→ Work required
Starting with the opening line of the material, restate every line word for word, and end on the line containing "Modelling the defect".

→ Provided records
*** Block opens ***
Estimated by a model fitted to DFT

Within ML-HSE06 hybrid DFT, the Li_Al–Li_Al pair in theta-aluminum(III) oxide (remark: shallow levels aren't counted) is found to have a transition level above valence band (+2/+1) of 0.02 eV.
Fe migration by the vacancy mechanism in HfO2 (space group Pca21) (polar orthorhombic, on Hf's site, paired with a vacancy of Hf, charge 0) was studied in ML-estimated r2SCAN meta-GGA, where its migration barrier equals 2.7 eV.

Machine-learned estimates follow: all values approximate what the named method would give, and none is a calculation or measurement. Some random noise has been added.

Modelling the defect in silicon made by adding the Ru_i defect to a vacancy with one Se on neighbouring lattice sites with estimated HSE06, one finds that the trapping energy (energy released when the neutral cluster binds one more neutral interstitial) is 3.5 eV.
In the estimated HSE06 description of the first-neighbour pair formed by the Pd_i defect and Au substituting for Si in SiGe, ordered as zinc blende (the real alloy is random), the defect-pair binding energy (all species neutral, positive for attraction) is 1.30 eV.
In the estimated HSE06 description of Ba on the Si sublattice and the Ta_Ge substitutional defect on neighbouring sites in SiGe (F-43m) (remark: all defects neutral), the pair binding energy is about 3.4 eV.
*** Block closes ***
→ Written solution
Estimated by a model fitted to DFT

Within ML-HSE06 hybrid DFT, the Li_Al–Li_Al pair in theta-aluminum(III) oxide (remark: shallow levels aren't counted) is found to have a transition level above valence band (+2/+1) of 0.02 eV.
Fe migration by the vacancy mechanism in HfO2 (space group Pca21) (polar orthorhombic, on Hf's site, paired with a vacancy of Hf, charge 0) was studied in ML-estimated r2SCAN meta-GGA, where its migration barrier equals 2.7 eV.

Machine-learned estimates follow: all values approximate what the named method would give, and none is a calculation or measurement. Some random noise has been added.

Modelling the defect in silicon made by adding the Ru_i defect to a vacancy with one Se on neighbouring lattice sites with estimated HSE06, one finds that the trapping energy (energy released when the neutral cluster binds one more neutral interstitial) is 3.5 eV.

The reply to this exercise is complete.